• [Task description]: Return exactly the span of lines that opens with the line containing "F -1.723 6.653 15.929" and closes with the last line of the data, inclusive.

___ Records for processing

W 1.808 2.59 10.476
W 4.555 2.59 10.476
W 7.302 2.59 10.476
W 10.049 2.59 10.476
W 0.905 5.178 10.483
W 3.653 5.178 10.483
W 6.399 5.178 10.483
W 9.146 5.178 10.483
W -2.737 7.772 10.483
W 0.01 7.772 10.483
W 2.757 7.772 10.483
W 5.504 7.772 10.483
W 0.915 1.295 12.644
W 3.663 1.295 12.644
W 6.409 1.295 12.644
W 9.156 1.295 12.644
W -0.081 3.835 12.707
W 2.666 3.835 12.707
W 5.413 3.835 12.707
W 8.16 3.835 12.707
W -0.916 6.475 12.732
W 1.831 6.475 12.732
W 4.578 6.475 12.732
W 7.325 6.475 12.732
W -1.75 9.115 12.707
W 0.997 9.115 12.707
W 3.743 9.115 12.707
W 6.49 9.115 12.707
Al -1.595 4.969 14.805
Al 1.151 4.969 14.805
Al 3.898 4.969 14.805
Al 6.646 4.969 14.805
Al -0.236 7.98 14.805
Al 2.511 7.98 14.805
Al 5.259 7.98 14.805
Al 8.005 7.981 14.805
F -0.198 4.902 16.07
F 2.549 4.902 16.07
F 5.297 4.902 16.07
F 8.044 4.902 16.07
F -1.633 8.047 16.07
F 1.113 8.048 16.07
F 3.86 8.049 16.069
F 6.608 8.048 16.07

A slab (Al8F8W64), relaxed in rev-vdW-DF2 with the first 32 atoms held:
80
Lattice="10.9878 0 0 -3.6626 10.3594 0 0 0 22.5" pbc="T T F"
W 0 0 6
W 2.747 0 6
W 5.494 0 6
W 8.241 0 6
W -0.916 2.59 6
W 1.831 2.59 6
W 4.578 2.59 6
W 7.325 2.59 6
W -1.831 5.18 6
W 0.916 5.18 6
W 3.663 5.18 6
W 6.41 5.18 6
W -2.747 7.769 6
W 0 7.769 6
W 2.747 7.769 6
W 5.494 7.769 6
W 0.916 1.295 8.243
W 3.663 1.295 8.243
W 6.41 1.295 8.243
W 9.156 1.295 8.243
W 0 3.885 8.243
W 2.747 3.885 8.243
W 5.494 3.885 8.243
W 8.241 3.885 8.243
W -0.916 6.475 8.243
W 1.831 6.475 8.243
W 4.578 6.475 8.243
W 7.325 6.475 8.243
W -1.831 9.064 8.243
W 0.916 9.064 8.243
W 3.663 9.064 8.243
W 6.41 9.064 8.243
W 5.471 0.002 10.483
W 8.21 0.005 10.485
W 1.82 2.591 10.476
W 4.571 2.584 10.479
W 7.313 2.587 10.491
W 10.059 2.588 10.488
W -1.815 5.178 10.482
W 0.929 5.181 10.482
W 3.673 5.184 10.479
W 6.43 5.183 10.485
W -2.725 7.762 10.488
W 0.027 7.772 10.475
W 2.772 7.773 10.476
W 5.516 7.77 10.475
W -0.946 10.35 10.467
W 7.3 10.356 10.471
W -1.835 9.053 12.65
W 0.917 9.059 12.643
W 3.659 9.067 12.649
W 6.411 9.06 12.643
W 0.822 1.236 12.702
W 3.56 1.225 12.662
W 9.08 1.252 12.697
W 0.008 3.883 12.733
W 2.751 3.88 12.731
W 5.496 3.912 12.704
W -0.822 6.529 12.704
W 1.929 6.525 12.704
W 4.673 6.528 12.692
W 7.391 6.512 12.707
W 6.345 1.261 12.777
W 8.253 3.9 12.758
Al 4.728 2.365 14.674
Al -0.673 2.375 14.8
Al 2.051 2.36 14.792
Al 0.753 5.377 14.798
Al 3.498 5.379 14.792
Al 9.026 5.436 14.8
Al 7.533 2.421 14.856
Al 6.295 5.039 14.96
F 3.502 2.286 16.048
F 7.65 5.76 15.997
F 8.985 2.201 16.052
F 0.728 2.323 16.074
F 6.598 3.412 16.114
F -0.62 5.439 16.078
F 2.11 5.444 16.059
F 4.838 5.451 16.054

A slab (Al8F8W64), relaxed in rev-vdW-DF2 with the first 32 atoms held:
80
Lattice="10.9878 0 0 -3.6626 10.3594 0 0 0 22.5" pbc="T T F"
W 0 0 6
W 2.747 0 6
W 5.494 0 6
W 8.241 0 6
W -0.916 2.59 6
W 1.831 2.59 6
W 4.578 2.59 6
W 7.325 2.59 6
W -1.831 5.18 6
W 0.916 5.18 6
W 3.663 5.18 6
W 6.41 5.18 6
W -2.747 7.769 6
W 0 7.769 6
W 2.747 7.769 6
W 5.494 7.769 6
W 0.916 1.295 8.243
W 3.663 1.295 8.243
W 6.41 1.295 8.243
W 9.156 1.295 8.243
W 0 3.885 8.243
W 2.747 3.885 8.243
W 5.494 3.885 8.243
W 8.241 3.885 8.243
W -0.916 6.475 8.243
W 1.831 6.475 8.243
W 4.578 6.475 8.243
W 7.325 6.475 8.243
W -1.831 9.064 8.243
W 0.916 9.064 8.243
W 3.663 9.064 8.243
W 6.41 9.064 8.243
W 0.019 0.003 10.47
W 8.258 0.005 10.475
W 1.815 2.603 10.454
W 4.564 2.576 10.469
W 7.311 2.584 10.48
W 10.056 2.596 10.483
W 0.909 5.178 10.481
W 3.66 5.176 10.476
W 6.402 5.174 10.473
W 9.152 5.184 10.494
W -2.738 7.777 10.487
W -0.001 7.781 10.505
W 2.757 7.769 10.488
W 5.508 7.762 10.479
W 1.841 10.347 10.501
W -0.899 10.357 10.487
W 3.684 1.27 12.64
W 0.957 1.361 12.621
W 6.432 1.288 12.657
W 9.177 1.297 12.674
W 2.683 3.819 12.671
W 5.427 3.822 12.689
W 8.202 3.841 12.697
W -0.086 3.889 12.746
W 1.826 6.447 12.706
W 7.31 6.445 12.728
W -0.917 6.526 12.698
W 4.58 6.467 12.733
W 0.96 9.066 12.74
W 3.71 9.109 12.68
W 6.427 9.076 12.697
W -1.788 9.107 12.761
Al 0.081 0.078 14.716
Al 2.728 7.757 14.708
Al 6.678 4.821 14.795
Al 3.994 4.873 14.792
Al 1.251 4.969 14.832
Al -2.694 7.701 14.819
Al 5.481 7.887 14.822
Al -1.538 5.009 14.978
F -1.723 6.653 15.929
F 8.031 4.425 16.001
F 2.658 4.747 16.045
F 4.029 7.99 16.033
F -0.055 4.75 16.086
F 5.354 4.874 16.078
F 6.818 7.74 16.076
F -0.026 0.399 16.354

A slab (Al8F8W64), relaxed in rev-vdW-DF2 with the first 32 atoms held:
80
Lattice="10.9878 0 0 -3.6626 10.3594 0 0 0 22.5" pbc="T T F"
W 0 0 6
W 2.747 0 6
W 5.494 0 6
W 8.241 0 6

______

• [Response for this exercise]:
F -1.723 6.653 15.929
F 8.031 4.425 16.001
F 2.658 4.747 16.045
F 4.029 7.99 16.033
F -0.055 4.75 16.086
F 5.354 4.874 16.078
F 6.818 7.74 16.076
F -0.026 0.399 16.354

A slab (Al8F8W64), relaxed in rev-vdW-DF2 with the first 32 atoms held:
80
Lattice="10.9878 0 0 -3.6626 10.3594 0 0 0 22.5" pbc="T T F"
W 0 0 6
W 2.747 0 6
W 5.494 0 6
W 8.241 0 6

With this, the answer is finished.